• [TASK DESCRIPTION]:
Every line below that contains "band" is to be copied.

(Collected data)
::::::::
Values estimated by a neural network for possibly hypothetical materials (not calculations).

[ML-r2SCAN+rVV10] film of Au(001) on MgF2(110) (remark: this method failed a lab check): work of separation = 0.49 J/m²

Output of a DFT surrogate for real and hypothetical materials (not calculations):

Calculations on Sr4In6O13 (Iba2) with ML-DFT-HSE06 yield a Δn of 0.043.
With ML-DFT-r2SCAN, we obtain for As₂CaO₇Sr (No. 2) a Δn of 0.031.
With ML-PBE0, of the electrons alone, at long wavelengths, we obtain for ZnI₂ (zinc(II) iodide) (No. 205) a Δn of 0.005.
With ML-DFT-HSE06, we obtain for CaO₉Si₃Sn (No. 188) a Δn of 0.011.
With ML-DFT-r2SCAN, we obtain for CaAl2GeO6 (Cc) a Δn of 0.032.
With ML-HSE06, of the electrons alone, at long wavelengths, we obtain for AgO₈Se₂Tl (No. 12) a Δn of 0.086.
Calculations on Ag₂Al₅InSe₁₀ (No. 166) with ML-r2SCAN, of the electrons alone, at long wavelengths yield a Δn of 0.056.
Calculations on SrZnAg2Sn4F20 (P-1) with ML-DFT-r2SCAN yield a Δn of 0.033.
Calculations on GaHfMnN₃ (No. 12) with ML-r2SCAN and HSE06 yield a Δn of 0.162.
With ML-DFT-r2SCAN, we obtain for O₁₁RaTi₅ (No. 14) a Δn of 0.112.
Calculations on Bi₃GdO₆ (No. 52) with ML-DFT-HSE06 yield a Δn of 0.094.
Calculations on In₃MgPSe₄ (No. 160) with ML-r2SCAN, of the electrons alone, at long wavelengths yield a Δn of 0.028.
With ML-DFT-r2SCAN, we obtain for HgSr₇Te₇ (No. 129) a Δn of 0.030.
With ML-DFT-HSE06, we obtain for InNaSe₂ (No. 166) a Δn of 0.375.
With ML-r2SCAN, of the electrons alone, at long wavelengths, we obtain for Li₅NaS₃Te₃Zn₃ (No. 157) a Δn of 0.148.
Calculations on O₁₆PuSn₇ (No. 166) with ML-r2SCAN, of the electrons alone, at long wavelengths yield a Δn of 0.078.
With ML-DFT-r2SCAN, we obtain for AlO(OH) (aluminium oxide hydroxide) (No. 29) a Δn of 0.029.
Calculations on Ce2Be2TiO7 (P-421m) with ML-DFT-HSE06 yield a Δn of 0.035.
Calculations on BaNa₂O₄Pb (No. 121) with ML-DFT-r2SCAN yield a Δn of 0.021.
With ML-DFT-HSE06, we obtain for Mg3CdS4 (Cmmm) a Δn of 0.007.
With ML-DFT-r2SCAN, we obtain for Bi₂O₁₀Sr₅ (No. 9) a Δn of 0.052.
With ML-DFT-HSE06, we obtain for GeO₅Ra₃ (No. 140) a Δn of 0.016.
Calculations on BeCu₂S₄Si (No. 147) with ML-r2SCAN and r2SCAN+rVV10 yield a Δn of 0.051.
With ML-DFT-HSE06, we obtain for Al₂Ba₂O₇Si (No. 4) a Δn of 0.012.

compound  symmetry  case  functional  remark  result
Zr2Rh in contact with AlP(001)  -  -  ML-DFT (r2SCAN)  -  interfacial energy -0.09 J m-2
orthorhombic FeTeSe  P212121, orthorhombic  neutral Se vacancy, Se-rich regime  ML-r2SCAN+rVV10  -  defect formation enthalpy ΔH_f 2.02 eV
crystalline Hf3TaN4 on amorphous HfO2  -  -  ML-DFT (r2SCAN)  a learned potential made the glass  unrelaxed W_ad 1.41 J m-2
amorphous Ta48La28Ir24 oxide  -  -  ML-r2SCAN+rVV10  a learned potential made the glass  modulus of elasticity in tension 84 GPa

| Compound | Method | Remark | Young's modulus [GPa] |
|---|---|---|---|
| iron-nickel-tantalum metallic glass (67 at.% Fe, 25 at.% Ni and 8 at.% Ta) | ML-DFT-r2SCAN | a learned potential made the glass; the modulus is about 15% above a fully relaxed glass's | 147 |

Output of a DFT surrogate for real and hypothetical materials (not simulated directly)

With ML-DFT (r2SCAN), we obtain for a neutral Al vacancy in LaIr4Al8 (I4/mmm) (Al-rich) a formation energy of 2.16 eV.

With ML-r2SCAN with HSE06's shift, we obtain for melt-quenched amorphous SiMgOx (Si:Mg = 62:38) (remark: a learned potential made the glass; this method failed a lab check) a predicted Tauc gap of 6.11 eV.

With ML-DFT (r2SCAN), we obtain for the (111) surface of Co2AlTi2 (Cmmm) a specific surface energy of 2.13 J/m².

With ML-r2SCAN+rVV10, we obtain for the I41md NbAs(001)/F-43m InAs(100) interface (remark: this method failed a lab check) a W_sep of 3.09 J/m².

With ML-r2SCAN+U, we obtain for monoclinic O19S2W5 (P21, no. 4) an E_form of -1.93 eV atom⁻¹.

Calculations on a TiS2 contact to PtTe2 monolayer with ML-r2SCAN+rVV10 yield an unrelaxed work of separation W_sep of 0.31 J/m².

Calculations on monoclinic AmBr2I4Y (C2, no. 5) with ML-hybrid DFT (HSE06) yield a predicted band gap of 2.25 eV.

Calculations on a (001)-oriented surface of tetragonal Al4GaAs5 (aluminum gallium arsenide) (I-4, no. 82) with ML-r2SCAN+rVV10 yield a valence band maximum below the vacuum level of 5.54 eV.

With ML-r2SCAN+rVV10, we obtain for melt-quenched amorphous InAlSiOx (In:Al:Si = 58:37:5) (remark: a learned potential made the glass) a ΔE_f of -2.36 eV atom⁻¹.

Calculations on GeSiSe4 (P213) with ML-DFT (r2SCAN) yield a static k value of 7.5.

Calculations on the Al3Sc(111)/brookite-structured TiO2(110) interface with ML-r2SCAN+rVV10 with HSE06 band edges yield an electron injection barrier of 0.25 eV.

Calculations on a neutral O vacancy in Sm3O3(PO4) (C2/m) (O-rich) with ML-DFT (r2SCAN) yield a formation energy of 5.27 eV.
::::::::
• [SOLUTION TO THE PROBLEM]:
Calculations on monoclinic AmBr2I4Y (C2, no. 5) with ML-hybrid DFT (HSE06) yield a predicted band gap of 2.25 eV.
Calculations on a (001)-oriented surface of tetragonal Al4GaAs5 (aluminum gallium arsenide) (I-4, no. 82) with ML-r2SCAN+rVV10 yield a valence band maximum below the vacuum level of 5.54 eV.
Calculations on the Al3Sc(111)/brookite-structured TiO2(110) interface with ML-r2SCAN+rVV10 with HSE06 band edges yield an electron injection barrier of 0.25 eV.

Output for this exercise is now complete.